• [WHAT THIS TASK INVOLVES]: Every line from the one with "O 9.65 9.194 25.965" to the one with "Hf 1.034 3.066 28.69", including those two, is to be copied exactly; all other lines of the entries below are left out.

• [RECORD SET]:
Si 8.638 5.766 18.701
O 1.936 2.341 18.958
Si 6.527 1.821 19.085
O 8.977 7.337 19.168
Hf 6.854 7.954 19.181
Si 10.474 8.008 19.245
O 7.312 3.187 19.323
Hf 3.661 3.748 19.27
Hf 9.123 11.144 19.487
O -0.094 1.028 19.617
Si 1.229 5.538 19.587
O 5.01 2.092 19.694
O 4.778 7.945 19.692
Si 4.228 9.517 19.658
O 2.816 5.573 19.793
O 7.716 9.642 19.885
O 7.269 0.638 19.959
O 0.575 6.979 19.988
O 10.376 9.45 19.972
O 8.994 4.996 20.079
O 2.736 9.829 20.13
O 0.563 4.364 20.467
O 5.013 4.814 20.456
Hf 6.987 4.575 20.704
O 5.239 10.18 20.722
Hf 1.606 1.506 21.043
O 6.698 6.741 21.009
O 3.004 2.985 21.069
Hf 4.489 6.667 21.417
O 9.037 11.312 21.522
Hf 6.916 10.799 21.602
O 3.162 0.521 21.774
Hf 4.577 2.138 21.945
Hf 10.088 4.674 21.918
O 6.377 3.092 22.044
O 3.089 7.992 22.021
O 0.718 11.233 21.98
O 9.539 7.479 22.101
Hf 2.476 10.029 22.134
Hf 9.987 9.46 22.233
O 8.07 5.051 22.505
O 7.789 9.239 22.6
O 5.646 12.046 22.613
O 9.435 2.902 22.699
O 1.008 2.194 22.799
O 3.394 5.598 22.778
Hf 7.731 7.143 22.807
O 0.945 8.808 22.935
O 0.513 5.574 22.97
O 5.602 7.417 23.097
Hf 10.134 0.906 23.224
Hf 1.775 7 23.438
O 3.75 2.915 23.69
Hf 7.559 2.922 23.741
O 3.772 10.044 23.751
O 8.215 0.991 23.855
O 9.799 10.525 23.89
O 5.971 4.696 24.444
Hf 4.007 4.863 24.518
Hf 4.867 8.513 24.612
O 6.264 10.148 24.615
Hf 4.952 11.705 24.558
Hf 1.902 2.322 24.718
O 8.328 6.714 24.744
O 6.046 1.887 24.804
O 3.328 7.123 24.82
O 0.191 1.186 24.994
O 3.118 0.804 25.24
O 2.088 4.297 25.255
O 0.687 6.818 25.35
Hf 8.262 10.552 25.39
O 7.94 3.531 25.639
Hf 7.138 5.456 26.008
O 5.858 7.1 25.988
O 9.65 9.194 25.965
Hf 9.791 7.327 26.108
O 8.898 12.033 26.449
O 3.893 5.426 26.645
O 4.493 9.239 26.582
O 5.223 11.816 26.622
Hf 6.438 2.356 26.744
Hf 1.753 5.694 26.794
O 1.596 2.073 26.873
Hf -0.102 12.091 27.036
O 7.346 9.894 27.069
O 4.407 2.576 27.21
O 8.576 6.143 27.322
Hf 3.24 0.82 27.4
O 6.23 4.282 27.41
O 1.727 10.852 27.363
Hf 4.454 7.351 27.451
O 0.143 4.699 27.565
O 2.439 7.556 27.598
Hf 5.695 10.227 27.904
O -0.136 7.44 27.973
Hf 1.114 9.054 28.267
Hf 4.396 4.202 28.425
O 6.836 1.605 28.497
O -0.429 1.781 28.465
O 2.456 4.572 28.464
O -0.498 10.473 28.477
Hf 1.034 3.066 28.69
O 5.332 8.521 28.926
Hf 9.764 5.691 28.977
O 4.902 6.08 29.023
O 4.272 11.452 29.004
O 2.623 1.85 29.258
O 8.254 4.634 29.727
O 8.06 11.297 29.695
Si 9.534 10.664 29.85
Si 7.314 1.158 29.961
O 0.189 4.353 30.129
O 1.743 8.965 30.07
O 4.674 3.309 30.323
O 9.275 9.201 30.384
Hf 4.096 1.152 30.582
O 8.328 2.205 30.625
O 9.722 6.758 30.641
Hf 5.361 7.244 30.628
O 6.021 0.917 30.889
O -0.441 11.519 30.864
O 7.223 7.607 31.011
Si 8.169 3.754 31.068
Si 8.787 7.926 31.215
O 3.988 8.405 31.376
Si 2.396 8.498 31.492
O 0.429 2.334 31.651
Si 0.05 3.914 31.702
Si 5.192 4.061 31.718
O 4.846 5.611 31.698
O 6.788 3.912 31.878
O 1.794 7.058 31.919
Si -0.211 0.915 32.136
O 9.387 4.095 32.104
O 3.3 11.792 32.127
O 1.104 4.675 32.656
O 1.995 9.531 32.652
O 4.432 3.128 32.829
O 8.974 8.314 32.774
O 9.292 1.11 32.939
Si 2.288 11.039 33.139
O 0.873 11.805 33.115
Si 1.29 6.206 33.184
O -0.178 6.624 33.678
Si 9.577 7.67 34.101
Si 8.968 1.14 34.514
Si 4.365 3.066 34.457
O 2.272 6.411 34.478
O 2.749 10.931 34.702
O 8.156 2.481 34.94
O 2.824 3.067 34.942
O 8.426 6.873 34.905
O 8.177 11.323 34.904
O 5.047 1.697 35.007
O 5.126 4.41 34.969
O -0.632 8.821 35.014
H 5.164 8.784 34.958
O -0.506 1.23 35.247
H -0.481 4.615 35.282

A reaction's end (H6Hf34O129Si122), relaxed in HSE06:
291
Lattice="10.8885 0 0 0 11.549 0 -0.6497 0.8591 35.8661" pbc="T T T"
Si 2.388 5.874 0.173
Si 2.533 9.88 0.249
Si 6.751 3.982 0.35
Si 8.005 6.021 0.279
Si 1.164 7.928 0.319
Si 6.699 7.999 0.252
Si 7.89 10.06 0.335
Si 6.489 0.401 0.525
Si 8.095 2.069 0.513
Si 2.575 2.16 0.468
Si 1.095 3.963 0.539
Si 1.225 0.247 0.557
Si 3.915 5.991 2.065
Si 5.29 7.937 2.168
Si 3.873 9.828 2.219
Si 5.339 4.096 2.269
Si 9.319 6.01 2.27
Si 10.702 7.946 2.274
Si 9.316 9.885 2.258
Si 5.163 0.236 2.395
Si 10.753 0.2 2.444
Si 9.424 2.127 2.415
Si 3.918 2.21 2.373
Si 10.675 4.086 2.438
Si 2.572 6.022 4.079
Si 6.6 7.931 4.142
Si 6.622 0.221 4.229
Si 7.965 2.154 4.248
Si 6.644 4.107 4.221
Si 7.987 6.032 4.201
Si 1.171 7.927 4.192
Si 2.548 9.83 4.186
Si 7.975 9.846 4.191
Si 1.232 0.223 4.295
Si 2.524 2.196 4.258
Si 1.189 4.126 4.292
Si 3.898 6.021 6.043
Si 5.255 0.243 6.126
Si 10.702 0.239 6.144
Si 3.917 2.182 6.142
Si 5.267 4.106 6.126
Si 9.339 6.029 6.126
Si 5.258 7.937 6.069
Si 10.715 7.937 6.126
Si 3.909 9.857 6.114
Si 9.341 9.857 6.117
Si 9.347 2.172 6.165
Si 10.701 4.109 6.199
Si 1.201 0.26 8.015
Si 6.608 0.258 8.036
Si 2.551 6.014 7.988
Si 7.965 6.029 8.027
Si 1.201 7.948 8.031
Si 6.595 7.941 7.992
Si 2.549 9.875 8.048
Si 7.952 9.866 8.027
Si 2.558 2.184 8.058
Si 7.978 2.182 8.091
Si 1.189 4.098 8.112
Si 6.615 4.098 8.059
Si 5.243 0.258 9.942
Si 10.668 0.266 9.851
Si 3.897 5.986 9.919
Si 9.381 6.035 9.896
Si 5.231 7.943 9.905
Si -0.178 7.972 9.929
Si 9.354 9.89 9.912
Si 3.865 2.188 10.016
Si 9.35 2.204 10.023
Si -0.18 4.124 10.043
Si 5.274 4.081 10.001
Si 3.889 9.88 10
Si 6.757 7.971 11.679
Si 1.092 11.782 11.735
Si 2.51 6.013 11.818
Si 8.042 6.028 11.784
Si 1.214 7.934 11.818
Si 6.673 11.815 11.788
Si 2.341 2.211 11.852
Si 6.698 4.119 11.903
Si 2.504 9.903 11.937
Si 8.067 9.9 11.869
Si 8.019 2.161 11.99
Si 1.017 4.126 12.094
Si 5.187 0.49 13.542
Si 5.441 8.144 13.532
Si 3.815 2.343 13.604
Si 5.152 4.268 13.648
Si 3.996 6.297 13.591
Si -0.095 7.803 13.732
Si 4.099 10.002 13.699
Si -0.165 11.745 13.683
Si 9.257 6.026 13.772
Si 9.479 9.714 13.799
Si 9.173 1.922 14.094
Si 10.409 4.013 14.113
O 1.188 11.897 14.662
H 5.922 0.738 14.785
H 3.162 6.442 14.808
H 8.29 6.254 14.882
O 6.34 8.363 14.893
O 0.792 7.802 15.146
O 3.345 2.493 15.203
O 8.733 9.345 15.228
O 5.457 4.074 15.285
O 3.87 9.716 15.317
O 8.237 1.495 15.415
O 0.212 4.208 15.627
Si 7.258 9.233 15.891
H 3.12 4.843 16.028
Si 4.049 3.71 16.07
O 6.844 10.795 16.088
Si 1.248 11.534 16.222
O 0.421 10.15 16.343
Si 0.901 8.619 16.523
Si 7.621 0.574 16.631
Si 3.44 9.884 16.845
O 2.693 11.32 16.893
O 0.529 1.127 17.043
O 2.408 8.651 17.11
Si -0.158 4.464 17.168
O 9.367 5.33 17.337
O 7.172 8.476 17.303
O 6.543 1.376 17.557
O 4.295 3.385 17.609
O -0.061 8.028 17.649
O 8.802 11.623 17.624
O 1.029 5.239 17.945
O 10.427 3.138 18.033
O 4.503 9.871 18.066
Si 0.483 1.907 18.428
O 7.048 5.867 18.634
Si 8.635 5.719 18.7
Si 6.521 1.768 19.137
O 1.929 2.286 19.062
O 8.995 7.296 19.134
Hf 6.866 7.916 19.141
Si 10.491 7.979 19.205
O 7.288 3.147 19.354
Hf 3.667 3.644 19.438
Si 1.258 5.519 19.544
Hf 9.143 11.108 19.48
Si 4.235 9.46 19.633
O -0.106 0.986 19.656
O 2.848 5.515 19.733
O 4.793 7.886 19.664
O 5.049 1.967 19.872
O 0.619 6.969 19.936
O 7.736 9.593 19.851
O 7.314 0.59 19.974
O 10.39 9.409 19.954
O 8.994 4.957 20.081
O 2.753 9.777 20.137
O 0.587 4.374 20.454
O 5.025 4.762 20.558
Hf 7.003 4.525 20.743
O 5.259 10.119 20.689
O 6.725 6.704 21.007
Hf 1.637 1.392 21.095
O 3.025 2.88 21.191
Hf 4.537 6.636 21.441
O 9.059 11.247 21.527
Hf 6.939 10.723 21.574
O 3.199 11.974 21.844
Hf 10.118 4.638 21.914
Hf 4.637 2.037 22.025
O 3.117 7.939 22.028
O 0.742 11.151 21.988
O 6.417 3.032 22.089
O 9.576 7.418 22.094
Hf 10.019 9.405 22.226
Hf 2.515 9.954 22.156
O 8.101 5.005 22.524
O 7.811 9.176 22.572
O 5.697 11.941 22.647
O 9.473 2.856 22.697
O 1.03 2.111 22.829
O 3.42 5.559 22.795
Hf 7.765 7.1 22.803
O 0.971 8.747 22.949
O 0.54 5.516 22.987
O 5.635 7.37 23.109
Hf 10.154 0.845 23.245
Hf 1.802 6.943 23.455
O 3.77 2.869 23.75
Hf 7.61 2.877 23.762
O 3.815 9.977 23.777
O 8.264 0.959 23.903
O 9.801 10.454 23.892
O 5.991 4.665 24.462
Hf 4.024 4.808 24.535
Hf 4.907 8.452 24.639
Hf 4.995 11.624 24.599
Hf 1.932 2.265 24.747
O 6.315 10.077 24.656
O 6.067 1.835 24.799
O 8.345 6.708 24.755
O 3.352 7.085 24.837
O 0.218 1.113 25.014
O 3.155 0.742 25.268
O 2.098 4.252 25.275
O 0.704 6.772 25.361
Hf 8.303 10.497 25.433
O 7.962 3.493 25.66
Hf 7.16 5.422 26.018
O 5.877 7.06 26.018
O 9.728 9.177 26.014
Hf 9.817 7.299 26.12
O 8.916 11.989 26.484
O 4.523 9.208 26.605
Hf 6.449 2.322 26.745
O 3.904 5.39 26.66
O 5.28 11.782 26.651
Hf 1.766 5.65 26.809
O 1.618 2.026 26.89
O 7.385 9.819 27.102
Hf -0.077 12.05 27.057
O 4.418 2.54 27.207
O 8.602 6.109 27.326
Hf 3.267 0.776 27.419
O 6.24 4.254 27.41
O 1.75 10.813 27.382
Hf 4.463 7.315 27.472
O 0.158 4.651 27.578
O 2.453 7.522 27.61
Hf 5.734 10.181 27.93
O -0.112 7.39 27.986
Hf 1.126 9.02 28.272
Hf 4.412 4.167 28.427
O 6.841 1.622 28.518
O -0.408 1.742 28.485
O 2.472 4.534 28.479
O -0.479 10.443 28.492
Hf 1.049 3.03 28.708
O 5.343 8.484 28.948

• [RESULT OF THIS EXERCISE]:
O 9.65 9.194 25.965
Hf 9.791 7.327 26.108
O 8.898 12.033 26.449
O 3.893 5.426 26.645
O 4.493 9.239 26.582
O 5.223 11.816 26.622
Hf 6.438 2.356 26.744
Hf 1.753 5.694 26.794
O 1.596 2.073 26.873
Hf -0.102 12.091 27.036
O 7.346 9.894 27.069
O 4.407 2.576 27.21
O 8.576 6.143 27.322
Hf 3.24 0.82 27.4
O 6.23 4.282 27.41
O 1.727 10.852 27.363
Hf 4.454 7.351 27.451
O 0.143 4.699 27.565
O 2.439 7.556 27.598
Hf 5.695 10.227 27.904
O -0.136 7.44 27.973
Hf 1.114 9.054 28.267
Hf 4.396 4.202 28.425
O 6.836 1.605 28.497
O -0.429 1.781 28.465
O 2.456 4.572 28.464
O -0.498 10.473 28.477
Hf 1.034 3.066 28.69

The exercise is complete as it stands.